[ABOUT THIS TASK]:
The lines below starting at the line containing "rhombohedral Sn₃ZnO₄ [R3m];" and ending at the line containing "cubic Ni₂PdSn [F4̄3m];" are to be repeated exactly, with both ends kept and nothing else added.

[PROVIDED ENTRIES]:
————————

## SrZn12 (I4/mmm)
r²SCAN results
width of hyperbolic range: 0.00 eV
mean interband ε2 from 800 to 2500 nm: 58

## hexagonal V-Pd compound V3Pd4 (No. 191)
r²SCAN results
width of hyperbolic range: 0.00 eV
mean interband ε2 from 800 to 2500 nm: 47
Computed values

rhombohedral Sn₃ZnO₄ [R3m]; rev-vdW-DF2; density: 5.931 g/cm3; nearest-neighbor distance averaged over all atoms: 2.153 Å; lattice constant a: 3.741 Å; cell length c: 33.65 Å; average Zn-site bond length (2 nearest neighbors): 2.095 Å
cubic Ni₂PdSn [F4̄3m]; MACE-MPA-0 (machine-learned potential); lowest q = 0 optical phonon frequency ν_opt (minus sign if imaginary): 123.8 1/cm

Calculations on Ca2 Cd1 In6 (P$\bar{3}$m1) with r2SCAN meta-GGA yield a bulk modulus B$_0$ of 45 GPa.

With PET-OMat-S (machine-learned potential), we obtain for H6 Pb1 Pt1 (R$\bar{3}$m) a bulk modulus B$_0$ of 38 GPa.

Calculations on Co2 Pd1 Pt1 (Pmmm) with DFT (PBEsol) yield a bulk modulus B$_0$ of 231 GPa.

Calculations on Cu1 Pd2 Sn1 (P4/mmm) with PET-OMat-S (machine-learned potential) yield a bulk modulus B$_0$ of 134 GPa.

————————

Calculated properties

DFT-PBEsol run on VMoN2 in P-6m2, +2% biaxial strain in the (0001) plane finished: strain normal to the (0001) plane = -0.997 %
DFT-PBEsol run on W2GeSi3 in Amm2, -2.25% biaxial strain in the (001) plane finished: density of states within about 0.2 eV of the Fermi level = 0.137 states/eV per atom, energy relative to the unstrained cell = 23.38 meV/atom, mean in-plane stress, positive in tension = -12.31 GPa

————————

[ANSWER TO THE PROBLEM]:
rhombohedral Sn₃ZnO₄ [R3m]; rev-vdW-DF2; density: 5.931 g/cm3; nearest-neighbor distance averaged over all atoms: 2.153 Å; lattice constant a: 3.741 Å; cell length c: 33.65 Å; average Zn-site bond length (2 nearest neighbors): 2.095 Å
cubic Ni₂PdSn [F4̄3m]; MACE-MPA-0 (machine-learned potential); lowest q = 0 optical phonon frequency ν_opt (minus sign if imaginary): 123.8 1/cm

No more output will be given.